YOUR INSTRUCTIONS: Scan the records below for the line containing "Mn has 5 O at 1.79–1.98" and the line containing "O 0.958 0.119 0.247". Copy both, plus every line between, exactly.

ENTRIES SHOWN:
......
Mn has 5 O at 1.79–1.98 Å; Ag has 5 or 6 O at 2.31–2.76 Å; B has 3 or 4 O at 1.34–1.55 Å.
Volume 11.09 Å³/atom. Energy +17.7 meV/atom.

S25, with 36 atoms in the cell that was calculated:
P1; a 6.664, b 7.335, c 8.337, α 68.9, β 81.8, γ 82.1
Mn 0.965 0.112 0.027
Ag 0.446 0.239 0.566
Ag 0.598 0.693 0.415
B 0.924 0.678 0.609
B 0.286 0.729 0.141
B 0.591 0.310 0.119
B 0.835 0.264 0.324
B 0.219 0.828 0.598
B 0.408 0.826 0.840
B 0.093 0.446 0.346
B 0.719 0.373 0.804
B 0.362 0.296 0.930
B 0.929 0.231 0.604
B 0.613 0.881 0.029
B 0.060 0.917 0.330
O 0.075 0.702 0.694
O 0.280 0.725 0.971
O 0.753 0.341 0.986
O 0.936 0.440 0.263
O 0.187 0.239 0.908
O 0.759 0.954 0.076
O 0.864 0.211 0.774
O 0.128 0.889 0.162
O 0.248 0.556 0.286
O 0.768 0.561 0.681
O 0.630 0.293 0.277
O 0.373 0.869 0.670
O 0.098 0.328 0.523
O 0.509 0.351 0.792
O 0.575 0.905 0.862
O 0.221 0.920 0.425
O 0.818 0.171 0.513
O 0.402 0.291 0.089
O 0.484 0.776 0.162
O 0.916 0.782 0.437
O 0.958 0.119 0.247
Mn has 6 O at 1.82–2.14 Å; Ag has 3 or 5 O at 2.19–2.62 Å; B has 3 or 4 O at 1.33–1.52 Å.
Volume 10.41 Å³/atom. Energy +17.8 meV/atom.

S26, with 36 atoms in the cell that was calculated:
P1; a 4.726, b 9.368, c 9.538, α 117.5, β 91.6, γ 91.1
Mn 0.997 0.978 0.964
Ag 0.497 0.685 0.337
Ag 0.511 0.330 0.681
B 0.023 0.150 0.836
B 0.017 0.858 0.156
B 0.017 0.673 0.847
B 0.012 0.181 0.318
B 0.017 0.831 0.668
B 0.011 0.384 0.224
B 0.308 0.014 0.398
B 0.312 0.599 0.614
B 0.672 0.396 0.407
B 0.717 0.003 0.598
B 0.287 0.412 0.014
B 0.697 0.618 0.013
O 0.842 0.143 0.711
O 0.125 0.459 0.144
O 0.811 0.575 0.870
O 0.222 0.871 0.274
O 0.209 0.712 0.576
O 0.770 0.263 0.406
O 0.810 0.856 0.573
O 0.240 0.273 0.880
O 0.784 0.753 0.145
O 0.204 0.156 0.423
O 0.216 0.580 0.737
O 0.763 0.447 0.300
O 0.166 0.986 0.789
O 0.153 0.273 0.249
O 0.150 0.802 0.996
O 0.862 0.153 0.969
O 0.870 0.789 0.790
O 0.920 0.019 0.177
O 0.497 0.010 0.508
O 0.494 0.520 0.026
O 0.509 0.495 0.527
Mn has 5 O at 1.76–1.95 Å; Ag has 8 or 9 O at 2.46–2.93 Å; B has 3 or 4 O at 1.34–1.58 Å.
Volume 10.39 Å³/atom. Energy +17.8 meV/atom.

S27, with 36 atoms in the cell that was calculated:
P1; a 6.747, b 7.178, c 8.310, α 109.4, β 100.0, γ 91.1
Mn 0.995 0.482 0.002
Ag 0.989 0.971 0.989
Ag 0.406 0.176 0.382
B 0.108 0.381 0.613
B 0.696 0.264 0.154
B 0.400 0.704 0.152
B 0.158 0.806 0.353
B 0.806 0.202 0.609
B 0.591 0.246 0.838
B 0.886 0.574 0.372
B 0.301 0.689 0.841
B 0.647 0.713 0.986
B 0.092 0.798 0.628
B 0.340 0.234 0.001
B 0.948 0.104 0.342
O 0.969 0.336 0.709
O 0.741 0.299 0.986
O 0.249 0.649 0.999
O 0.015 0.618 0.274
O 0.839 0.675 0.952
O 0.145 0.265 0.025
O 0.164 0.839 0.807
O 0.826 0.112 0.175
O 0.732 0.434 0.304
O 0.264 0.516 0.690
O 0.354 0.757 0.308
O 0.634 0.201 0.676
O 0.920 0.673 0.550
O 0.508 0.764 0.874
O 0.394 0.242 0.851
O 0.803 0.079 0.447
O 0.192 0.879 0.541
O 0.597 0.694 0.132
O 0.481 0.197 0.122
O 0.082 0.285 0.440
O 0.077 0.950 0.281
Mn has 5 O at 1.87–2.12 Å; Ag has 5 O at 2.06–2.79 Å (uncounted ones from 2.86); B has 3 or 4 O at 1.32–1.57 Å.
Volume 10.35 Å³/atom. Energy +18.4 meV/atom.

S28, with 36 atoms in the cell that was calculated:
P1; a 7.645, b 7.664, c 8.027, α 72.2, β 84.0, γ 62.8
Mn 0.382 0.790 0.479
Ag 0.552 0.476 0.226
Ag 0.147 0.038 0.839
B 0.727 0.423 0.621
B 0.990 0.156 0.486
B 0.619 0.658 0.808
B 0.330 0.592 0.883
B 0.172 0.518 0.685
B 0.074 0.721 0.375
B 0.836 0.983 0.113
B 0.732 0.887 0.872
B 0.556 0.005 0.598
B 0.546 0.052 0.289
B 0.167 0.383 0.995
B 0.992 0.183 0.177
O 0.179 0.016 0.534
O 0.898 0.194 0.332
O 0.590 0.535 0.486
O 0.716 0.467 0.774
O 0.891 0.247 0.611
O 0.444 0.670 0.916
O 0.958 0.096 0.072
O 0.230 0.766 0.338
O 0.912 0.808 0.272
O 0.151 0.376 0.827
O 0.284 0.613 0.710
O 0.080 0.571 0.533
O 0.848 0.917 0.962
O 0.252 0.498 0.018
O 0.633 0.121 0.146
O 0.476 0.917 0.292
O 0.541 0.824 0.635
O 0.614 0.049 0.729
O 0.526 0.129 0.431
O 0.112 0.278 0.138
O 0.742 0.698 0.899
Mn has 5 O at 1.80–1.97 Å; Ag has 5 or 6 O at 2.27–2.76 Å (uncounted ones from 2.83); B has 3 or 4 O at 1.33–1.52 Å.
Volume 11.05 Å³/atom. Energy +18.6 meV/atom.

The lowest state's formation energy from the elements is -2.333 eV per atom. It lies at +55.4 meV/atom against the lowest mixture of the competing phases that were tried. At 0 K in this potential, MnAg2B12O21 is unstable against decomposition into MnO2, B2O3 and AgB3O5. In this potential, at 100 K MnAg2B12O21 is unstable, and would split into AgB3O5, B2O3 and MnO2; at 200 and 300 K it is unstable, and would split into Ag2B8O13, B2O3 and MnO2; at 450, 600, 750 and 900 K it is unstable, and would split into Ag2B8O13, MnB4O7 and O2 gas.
......
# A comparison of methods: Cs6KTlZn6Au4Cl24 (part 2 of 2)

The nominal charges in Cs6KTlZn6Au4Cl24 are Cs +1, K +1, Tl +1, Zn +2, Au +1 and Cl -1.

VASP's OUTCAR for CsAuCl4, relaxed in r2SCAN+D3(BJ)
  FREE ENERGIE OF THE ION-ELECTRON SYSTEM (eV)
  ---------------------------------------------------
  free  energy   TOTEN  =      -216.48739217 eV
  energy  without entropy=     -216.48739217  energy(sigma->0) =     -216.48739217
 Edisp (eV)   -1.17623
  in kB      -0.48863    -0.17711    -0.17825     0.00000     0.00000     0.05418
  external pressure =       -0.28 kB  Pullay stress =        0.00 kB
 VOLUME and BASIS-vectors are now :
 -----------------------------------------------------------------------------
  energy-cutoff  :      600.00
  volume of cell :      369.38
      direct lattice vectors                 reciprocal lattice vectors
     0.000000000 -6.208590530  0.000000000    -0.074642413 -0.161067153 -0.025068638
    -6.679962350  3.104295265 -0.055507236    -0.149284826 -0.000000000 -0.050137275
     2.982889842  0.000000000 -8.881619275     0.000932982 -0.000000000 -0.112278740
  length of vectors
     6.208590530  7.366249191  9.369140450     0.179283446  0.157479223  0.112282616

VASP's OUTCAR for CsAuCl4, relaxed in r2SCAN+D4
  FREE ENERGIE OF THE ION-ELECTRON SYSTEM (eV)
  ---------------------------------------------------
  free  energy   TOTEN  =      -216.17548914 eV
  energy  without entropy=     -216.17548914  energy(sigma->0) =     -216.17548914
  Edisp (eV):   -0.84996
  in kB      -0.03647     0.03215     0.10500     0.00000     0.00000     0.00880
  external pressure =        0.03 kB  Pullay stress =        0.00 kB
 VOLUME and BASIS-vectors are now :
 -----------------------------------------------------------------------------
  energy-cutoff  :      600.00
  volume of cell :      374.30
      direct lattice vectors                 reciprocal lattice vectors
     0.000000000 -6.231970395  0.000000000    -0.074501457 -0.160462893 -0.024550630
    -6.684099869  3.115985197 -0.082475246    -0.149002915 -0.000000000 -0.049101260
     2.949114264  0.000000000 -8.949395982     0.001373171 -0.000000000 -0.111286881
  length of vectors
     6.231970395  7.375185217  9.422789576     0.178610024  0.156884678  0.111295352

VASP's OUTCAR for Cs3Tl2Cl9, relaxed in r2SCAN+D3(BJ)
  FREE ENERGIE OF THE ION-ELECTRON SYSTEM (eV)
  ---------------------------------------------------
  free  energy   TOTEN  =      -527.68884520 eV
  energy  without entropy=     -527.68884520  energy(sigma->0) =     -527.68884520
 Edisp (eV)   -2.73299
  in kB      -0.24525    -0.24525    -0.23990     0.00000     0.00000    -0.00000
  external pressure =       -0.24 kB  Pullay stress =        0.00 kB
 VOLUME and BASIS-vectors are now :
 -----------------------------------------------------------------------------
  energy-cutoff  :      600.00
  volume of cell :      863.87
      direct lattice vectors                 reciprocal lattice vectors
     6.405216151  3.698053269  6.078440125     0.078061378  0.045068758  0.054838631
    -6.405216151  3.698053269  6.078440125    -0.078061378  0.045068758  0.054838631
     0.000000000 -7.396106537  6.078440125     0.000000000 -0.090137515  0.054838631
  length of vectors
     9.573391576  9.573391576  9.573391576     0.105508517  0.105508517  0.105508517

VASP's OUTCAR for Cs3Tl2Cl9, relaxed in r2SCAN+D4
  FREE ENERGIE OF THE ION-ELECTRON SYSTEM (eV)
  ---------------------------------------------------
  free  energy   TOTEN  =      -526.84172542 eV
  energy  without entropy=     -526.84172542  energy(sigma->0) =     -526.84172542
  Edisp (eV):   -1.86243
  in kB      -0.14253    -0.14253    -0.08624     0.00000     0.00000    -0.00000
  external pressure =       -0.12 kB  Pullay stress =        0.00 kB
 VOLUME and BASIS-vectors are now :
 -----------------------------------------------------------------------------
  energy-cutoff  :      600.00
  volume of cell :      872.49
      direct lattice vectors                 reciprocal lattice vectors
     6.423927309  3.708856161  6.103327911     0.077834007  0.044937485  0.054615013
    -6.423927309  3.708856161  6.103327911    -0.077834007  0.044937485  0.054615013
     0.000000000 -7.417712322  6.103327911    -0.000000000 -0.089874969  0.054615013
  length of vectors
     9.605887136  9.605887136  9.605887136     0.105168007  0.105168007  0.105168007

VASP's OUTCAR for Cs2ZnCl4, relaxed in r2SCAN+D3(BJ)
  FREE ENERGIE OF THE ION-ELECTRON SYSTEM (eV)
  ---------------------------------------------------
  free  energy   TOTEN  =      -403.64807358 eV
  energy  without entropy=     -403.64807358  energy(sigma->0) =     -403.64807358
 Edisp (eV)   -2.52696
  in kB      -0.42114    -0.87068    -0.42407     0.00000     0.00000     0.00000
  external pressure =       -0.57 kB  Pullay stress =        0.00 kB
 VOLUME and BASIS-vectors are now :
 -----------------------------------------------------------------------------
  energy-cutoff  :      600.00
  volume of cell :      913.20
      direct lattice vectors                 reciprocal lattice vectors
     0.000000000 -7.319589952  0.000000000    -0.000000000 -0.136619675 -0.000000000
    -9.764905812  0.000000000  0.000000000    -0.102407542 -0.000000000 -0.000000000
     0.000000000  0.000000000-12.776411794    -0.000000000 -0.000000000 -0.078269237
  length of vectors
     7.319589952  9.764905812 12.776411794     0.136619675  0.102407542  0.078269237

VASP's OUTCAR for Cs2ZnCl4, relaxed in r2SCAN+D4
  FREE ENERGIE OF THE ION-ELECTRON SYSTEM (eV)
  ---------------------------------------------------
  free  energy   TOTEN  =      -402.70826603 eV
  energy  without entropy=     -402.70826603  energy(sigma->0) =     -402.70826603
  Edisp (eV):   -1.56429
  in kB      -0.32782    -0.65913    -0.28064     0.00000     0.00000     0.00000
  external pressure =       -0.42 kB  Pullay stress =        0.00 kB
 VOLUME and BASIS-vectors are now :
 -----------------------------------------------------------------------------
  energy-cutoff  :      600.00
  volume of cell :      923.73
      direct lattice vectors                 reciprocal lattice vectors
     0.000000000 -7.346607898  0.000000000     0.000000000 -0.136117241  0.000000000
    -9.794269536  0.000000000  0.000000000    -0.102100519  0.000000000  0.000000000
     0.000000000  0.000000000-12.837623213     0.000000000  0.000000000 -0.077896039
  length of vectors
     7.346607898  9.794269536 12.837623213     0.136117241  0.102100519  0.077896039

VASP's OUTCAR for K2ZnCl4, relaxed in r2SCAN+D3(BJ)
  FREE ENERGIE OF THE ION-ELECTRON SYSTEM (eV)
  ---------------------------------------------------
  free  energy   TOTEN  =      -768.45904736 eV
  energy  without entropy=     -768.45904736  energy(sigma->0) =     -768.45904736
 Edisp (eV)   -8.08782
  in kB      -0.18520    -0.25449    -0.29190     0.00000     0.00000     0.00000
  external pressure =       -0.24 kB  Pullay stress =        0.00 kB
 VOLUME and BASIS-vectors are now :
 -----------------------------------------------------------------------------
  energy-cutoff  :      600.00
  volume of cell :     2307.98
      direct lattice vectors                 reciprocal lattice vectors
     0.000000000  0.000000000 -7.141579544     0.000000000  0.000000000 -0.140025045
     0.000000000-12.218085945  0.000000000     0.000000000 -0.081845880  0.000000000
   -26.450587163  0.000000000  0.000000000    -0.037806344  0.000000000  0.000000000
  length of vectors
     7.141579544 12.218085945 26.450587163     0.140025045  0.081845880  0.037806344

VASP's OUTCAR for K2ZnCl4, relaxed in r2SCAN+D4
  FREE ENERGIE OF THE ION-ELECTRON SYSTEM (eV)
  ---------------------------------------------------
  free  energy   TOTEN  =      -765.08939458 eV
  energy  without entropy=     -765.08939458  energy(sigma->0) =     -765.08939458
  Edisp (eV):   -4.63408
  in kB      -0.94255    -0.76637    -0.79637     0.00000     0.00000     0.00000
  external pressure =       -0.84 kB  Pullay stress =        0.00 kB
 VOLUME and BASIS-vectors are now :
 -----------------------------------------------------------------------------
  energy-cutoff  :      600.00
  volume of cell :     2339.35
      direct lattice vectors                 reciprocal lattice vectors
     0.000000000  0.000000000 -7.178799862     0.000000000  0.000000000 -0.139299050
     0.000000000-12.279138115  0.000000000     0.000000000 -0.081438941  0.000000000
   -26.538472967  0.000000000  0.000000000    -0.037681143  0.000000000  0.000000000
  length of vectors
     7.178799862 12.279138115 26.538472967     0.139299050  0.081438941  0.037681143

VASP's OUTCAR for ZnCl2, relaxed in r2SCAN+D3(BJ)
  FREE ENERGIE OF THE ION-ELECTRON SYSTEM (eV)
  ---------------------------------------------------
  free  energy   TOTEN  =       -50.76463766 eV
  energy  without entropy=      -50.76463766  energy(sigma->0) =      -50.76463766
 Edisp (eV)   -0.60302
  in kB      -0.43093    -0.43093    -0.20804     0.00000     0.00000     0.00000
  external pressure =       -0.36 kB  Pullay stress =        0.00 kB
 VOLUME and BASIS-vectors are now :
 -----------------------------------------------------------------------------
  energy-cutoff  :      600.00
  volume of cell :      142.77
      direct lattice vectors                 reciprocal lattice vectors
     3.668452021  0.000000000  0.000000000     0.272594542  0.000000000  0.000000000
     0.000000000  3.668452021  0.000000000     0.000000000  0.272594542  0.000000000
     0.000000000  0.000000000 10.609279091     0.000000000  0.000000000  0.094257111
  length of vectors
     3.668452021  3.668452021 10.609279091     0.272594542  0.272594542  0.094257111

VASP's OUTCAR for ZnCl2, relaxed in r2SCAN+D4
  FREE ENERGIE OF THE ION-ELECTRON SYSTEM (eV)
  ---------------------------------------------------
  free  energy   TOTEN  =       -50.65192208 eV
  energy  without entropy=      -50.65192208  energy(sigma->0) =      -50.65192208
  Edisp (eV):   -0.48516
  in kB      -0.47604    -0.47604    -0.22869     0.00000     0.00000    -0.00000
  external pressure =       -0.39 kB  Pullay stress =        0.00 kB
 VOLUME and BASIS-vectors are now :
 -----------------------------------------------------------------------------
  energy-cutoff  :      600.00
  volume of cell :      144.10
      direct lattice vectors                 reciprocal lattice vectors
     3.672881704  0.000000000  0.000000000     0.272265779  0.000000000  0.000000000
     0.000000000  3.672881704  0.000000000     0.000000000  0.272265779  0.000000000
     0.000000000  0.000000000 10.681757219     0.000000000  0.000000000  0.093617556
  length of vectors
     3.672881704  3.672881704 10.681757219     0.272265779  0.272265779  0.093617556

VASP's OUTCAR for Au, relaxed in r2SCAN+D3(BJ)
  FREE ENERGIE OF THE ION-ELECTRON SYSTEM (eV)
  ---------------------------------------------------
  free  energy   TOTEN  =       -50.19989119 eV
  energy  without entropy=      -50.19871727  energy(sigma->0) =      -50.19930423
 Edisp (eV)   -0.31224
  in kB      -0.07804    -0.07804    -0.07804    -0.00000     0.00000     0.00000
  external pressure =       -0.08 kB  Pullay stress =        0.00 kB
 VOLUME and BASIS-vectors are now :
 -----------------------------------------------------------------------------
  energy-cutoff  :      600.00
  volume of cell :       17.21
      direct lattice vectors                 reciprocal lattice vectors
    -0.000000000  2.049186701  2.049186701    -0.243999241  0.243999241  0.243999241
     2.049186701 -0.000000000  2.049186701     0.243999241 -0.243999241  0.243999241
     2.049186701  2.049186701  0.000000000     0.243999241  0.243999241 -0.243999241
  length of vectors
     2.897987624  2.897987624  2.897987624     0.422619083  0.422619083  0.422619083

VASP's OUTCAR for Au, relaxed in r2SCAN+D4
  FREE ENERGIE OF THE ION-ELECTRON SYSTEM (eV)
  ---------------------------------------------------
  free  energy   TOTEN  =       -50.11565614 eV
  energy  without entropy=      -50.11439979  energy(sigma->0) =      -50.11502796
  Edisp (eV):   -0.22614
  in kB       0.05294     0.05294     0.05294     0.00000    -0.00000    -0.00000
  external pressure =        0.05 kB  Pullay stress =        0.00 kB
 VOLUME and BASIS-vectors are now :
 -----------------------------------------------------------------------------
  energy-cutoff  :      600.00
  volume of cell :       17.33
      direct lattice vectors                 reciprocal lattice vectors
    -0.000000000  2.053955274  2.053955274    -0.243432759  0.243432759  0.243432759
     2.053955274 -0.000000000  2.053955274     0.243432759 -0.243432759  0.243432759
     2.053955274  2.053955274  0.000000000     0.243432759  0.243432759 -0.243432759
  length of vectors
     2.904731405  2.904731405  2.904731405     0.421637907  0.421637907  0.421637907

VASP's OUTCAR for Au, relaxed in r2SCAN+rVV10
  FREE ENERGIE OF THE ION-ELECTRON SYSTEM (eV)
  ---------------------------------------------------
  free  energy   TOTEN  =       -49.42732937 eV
......
TASK ANSWER:
Mn has 5 O at 1.79–1.98 Å; Ag has 5 or 6 O at 2.31–2.76 Å; B has 3 or 4 O at 1.34–1.55 Å.
Volume 11.09 Å³/atom. Energy +17.7 meV/atom.

S25, with 36 atoms in the cell that was calculated:
P1; a 6.664, b 7.335, c 8.337, α 68.9, β 81.8, γ 82.1
Mn 0.965 0.112 0.027
Ag 0.446 0.239 0.566
Ag 0.598 0.693 0.415
B 0.924 0.678 0.609
B 0.286 0.729 0.141
B 0.591 0.310 0.119
B 0.835 0.264 0.324
B 0.219 0.828 0.598
B 0.408 0.826 0.840
B 0.093 0.446 0.346
B 0.719 0.373 0.804
B 0.362 0.296 0.930
B 0.929 0.231 0.604
B 0.613 0.881 0.029
B 0.060 0.917 0.330
O 0.075 0.702 0.694
O 0.280 0.725 0.971
O 0.753 0.341 0.986
O 0.936 0.440 0.263
O 0.187 0.239 0.908
O 0.759 0.954 0.076
O 0.864 0.211 0.774
O 0.128 0.889 0.162
O 0.248 0.556 0.286
O 0.768 0.561 0.681
O 0.630 0.293 0.277
O 0.373 0.869 0.670
O 0.098 0.328 0.523
O 0.509 0.351 0.792
O 0.575 0.905 0.862
O 0.221 0.920 0.425
O 0.818 0.171 0.513
O 0.402 0.291 0.089
O 0.484 0.776 0.162
O 0.916 0.782 0.437
O 0.958 0.119 0.247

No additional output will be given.